* [TASK REQUIREMENTS] Your answer should be every line of the records that contains the word "oxide", copied as it stands.

-- RECORDS SUPPLIED follows --

Crystal & Method & Remark & Predicted Eg (Tauc) [eV] \\
\hline
Ga₁₄Se₄₈Te₃₈ glass & ML-r2SCAN with HSE06's shift & a learned potential made the glass; this method failed a lab check & 0.78 \\
amorphous Si78Mg19P3 oxide & ML-r2SCAN with HSE06's shift & a learned potential made the glass; this method failed a lab check & 6.75 \\
amorphous S58Ir42 oxynitride with 24% N & ML-r2SCAN with HSE06's shift & a learned potential made the glass; this method failed a lab check & 3.54 \\
B₀.₆₅Ba₀.₂Y₀.₁₅O₀.₆₅₇N₀.₄₉₅ glass & ML-r2SCAN with HSE06's shift & a learned potential made the glass; this method failed a lab check & 4.32 \\
In₆Se₄₄Te₅₀ glass & ML-r2SCAN with HSE06's shift & a learned potential made the glass; this method failed a lab check & 0.68 \\
amorphous Hf68Lu17La15 oxide & ML-r2SCAN with HSE06's shift & a learned potential made the glass; this method failed a lab check & 5.51 \\
amorphous Si46B45La9 oxynitride with 20% N & ML-r2SCAN with HSE06's shift & a learned potential made the glass; this method failed a lab check & 5.56 \\
Si₇Hf₆₂Se₃₁ glass & ML-r2SCAN with HSE06's shift & a learned potential made the glass; this method failed a lab check & 2.68 \\
64.6SiO₂-31.2SrO-4.2Al₂O₃ glass (mol%) & ML-r2SCAN with HSE06's shift & a learned potential made the glass; this method failed a lab check & 6.32 \\
48PbO-22GeO₂-18SiO₂-12ZrO₂ glass (mol%) & ML-r2SCAN with HSE06's shift & a learned potential made the glass; this method failed a lab check & 3.73 \\
60SiO₂-31GeO₂-9ZnO glass (mol%) & ML-r2SCAN with HSE06's shift & a learned potential made the glass; this method failed a lab check & 5.38 \\
Si₀.₅₁Al₀.₄₉O₀.₈₇₇N₀.₅₈₅ glass & ML-r2SCAN with HSE06's shift & a learned potential made the glass; this method failed a lab check & 5.20 \\
61.9TiO₂-27.6HfO₂-10.5Ta₂O₅ glass (mol%) & ML-r2SCAN with HSE06's shift & a learned potential made the glass; this method failed a lab check & 4.18 \\
Ge₃₄In₁₅Te₅₁ glass & ML-r2SCAN with HSE06's shift & a learned potential made the glass; this method failed a lab check & 0.39 \\
30.7B₂O₃-31.4SiO₂-27.5CaO-10.5SnO₂ glass (mol%) & ML-r2SCAN with HSE06's shift & a learned potential made the glass; this method failed a lab check & 5.46 \\
amorphous Hf62Al32W6 oxide & ML-r2SCAN with HSE06's shift & a learned potential made the glass; this method failed a lab check & 4.51 \\
Sb₃₀As₉Se₆₁ glass & ML-r2SCAN with HSE06's shift & a learned potential made the glass; this method failed a lab check & 1.38 \\
61.1HfO₂-22.9Y₂O₃-13.2Ta₂O₅-2.8La₂O₃ glass (mol%) & ML-r2SCAN with HSE06's shift & a learned potential made the glass; this method failed a lab check & 5.11 \\
amorphous Bi46Zr33Mo21 oxide & ML-r2SCAN with HSE06's shift & a learned potential made the glass; this method failed a lab check & 3.57 \\
27.8Al₂O₃-41.3TiO₂-19Nb₂O₅-11.9P₂O₅ glass (mol%) & ML-r2SCAN with HSE06's shift & a learned potential made the glass; this method failed a lab check & 4.29 \\
94.2La₂O₃-5.8ZrO₂ glass (mol%) & ML-r2SCAN with HSE06's shift & a learned potential made the glass; this method failed a lab check & 4.86 \\
85SiO₂-10SrO-5MgO glass (mol%) & ML-r2SCAN with HSE06's shift & a learned potential made the glass; this method failed a lab check & 6.88 \\
Si₀.₆₈Ca₀.₂₅Zr₀.₀₇O₀.₇₈₆N₀.₆₄₃ glass & ML-r2SCAN with HSE06's shift & a learned potential made the glass; this method failed a lab check & 4.14 \\
68.4HfO₂-27La₂O₃-4.6Ta₂O₅ glass (mol%) & ML-r2SCAN with HSE06's shift & a learned potential made the glass; this method failed a lab check & 5.30 \\
Ge₃₆S₁₄Se₅₀ glass & ML-r2SCAN with HSE06's shift & a learned potential made the glass; this method failed a lab check & 1.53 \\
Si₀.₆₁Hf₀.₃₉O₀.₃₈N₁.₀₈ glass & ML-r2SCAN with HSE06's shift & a learned potential made the glass; this method failed a lab check & 3.68 \\
amorphous Hf83Zr10Ta7 oxide & ML-r2SCAN with HSE06's shift & a learned potential made the glass; this method failed a lab check & 5.16 \\
Al₅₁Sb₁₃Se₃₆ glass & ML-r2SCAN with HSE06's shift & a learned potential made the glass; this method failed a lab check & 1.67 \\
amorphous Zr47Al39Hf14 oxide & ML-r2SCAN with HSE06's shift & a learned potential made the glass; this method failed a lab check & 5.34 \\
Sb₂₆Te₆₄S₁₀ glass & ML-r2SCAN with HSE06's shift & a learned potential made the glass; this method failed a lab check & 0.59 \\
amorphous P13B10S61Se16 & ML-r2SCAN with HSE06's shift & a learned potential made the glass; this method failed a lab check & 2.23 \\
28.2In₂O₃-37.2HfO₂-34.6TiO₂ glass (mol%) & ML-r2SCAN with HSE06's shift & a learned potential made the glass; this method failed a lab check & 3.97 \\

-- RECORDS SUPPLIED concluded --

* [ANSWER FOR THIS EXERCISE]
amorphous Si78Mg19P3 oxide & ML-r2SCAN with HSE06's shift & a learned potential made the glass; this method failed a lab check & 6.75 \\
amorphous Hf68Lu17La15 oxide & ML-r2SCAN with HSE06's shift & a learned potential made the glass; this method failed a lab check & 5.51 \\
amorphous Hf62Al32W6 oxide & ML-r2SCAN with HSE06's shift & a learned potential made the glass; this method failed a lab check & 4.51 \\
amorphous Bi46Zr33Mo21 oxide & ML-r2SCAN with HSE06's shift & a learned potential made the glass; this method failed a lab check & 3.57 \\
amorphous Hf83Zr10Ta7 oxide & ML-r2SCAN with HSE06's shift & a learned potential made the glass; this method failed a lab check & 5.16 \\
amorphous Zr47Al39Hf14 oxide & ML-r2SCAN with HSE06's shift & a learned potential made the glass; this method failed a lab check & 5.34 \\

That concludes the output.